Description of the task
Report each line of the entries that contains the word "monoclinic", copied in full.

Study material
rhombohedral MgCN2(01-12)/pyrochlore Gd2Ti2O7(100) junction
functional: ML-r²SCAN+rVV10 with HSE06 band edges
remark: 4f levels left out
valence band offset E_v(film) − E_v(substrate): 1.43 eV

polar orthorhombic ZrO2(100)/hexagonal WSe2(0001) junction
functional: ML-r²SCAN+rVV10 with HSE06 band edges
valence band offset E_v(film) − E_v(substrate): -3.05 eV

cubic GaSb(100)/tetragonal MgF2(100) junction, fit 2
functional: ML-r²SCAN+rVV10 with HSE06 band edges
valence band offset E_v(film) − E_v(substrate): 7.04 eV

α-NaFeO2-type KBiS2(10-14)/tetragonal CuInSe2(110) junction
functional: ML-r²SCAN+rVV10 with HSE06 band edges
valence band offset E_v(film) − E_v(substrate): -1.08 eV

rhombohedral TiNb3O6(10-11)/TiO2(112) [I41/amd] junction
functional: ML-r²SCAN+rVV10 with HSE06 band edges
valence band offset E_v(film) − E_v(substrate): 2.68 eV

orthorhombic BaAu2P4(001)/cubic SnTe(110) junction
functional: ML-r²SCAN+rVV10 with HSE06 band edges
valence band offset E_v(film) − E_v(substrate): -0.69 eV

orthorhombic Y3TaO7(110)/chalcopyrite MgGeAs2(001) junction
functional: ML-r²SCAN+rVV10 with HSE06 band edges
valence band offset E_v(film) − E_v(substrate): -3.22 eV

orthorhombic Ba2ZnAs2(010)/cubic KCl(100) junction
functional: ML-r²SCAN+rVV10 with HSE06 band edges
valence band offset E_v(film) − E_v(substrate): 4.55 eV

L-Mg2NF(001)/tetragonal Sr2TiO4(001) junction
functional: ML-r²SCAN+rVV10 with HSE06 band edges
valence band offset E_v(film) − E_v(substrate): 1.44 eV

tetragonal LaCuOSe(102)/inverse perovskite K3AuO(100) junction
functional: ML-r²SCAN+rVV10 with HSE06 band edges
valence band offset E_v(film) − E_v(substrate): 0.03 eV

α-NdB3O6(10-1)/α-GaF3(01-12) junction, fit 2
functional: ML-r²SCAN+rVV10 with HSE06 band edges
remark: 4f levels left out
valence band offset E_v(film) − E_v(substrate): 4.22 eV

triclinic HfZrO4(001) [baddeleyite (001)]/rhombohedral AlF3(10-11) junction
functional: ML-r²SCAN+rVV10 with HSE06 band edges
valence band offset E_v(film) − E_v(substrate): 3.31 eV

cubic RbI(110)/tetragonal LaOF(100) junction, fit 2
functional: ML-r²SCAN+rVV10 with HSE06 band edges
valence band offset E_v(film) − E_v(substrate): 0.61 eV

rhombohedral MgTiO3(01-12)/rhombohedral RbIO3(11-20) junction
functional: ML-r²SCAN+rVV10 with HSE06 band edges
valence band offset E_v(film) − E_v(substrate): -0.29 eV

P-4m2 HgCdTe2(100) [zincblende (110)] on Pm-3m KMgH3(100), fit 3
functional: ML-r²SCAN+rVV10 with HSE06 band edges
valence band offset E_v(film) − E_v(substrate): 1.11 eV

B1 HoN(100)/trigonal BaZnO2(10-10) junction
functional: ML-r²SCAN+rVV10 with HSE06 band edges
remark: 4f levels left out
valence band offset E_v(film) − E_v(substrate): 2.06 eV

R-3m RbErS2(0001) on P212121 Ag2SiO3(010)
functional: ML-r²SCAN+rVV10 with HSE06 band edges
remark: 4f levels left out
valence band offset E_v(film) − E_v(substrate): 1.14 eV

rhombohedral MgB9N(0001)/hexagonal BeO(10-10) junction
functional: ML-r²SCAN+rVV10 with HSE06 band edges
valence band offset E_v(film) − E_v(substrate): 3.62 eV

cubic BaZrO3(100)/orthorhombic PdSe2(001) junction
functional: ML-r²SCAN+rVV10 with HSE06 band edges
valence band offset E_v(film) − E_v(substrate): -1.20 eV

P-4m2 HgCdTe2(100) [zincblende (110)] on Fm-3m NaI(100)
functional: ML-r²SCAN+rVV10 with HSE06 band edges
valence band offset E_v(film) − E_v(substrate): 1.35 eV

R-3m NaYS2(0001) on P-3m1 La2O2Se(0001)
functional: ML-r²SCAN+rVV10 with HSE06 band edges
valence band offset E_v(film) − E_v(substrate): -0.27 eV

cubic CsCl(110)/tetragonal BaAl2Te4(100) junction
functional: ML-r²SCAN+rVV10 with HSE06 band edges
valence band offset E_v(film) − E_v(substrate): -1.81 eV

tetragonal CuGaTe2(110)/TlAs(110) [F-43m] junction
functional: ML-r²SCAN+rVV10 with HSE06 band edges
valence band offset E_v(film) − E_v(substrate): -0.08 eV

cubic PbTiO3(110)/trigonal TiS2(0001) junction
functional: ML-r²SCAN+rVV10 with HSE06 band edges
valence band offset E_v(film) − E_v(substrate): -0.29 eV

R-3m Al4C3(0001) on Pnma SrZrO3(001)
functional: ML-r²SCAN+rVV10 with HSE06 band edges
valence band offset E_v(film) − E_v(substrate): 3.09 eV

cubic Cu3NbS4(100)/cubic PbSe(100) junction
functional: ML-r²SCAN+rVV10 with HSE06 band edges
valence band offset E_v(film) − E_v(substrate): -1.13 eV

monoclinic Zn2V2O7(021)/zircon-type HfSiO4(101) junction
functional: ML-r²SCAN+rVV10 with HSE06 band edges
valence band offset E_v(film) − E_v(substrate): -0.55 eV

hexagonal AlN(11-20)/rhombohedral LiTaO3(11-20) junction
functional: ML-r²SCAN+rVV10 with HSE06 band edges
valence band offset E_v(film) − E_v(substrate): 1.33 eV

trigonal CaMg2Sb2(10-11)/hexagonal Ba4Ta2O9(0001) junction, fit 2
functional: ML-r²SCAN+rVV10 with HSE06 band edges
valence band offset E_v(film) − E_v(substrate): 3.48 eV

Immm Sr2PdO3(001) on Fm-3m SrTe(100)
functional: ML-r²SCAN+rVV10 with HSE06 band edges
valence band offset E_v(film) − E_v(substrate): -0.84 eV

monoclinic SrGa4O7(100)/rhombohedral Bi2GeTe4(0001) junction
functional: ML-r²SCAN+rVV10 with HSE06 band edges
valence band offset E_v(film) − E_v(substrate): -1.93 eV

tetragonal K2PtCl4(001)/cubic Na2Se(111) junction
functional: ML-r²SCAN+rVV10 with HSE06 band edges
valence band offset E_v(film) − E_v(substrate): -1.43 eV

Result of this exercise
monoclinic Zn2V2O7(021)/zircon-type HfSiO4(101) junction
monoclinic SrGa4O7(100)/rhombohedral Bi2GeTe4(0001) junction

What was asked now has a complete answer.